» **PROBLEM DETAILS**: Could you restate, word for word, the line that has "Zr -7.602 -7.076 15.584" and all lines following it through the end of the entries below?

== Segment start ==

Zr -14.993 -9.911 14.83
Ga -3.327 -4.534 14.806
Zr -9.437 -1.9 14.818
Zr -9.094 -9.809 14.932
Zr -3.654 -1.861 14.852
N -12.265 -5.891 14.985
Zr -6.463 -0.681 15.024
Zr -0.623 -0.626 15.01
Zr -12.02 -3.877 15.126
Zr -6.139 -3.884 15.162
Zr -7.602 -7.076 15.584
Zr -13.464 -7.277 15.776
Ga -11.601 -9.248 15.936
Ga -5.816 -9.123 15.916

== Segment end ==

» **EXERCISE SOLUTION**:
Zr -7.602 -7.076 15.584
Zr -13.464 -7.277 15.776
Ga -11.601 -9.248 15.936
Ga -5.816 -9.123 15.916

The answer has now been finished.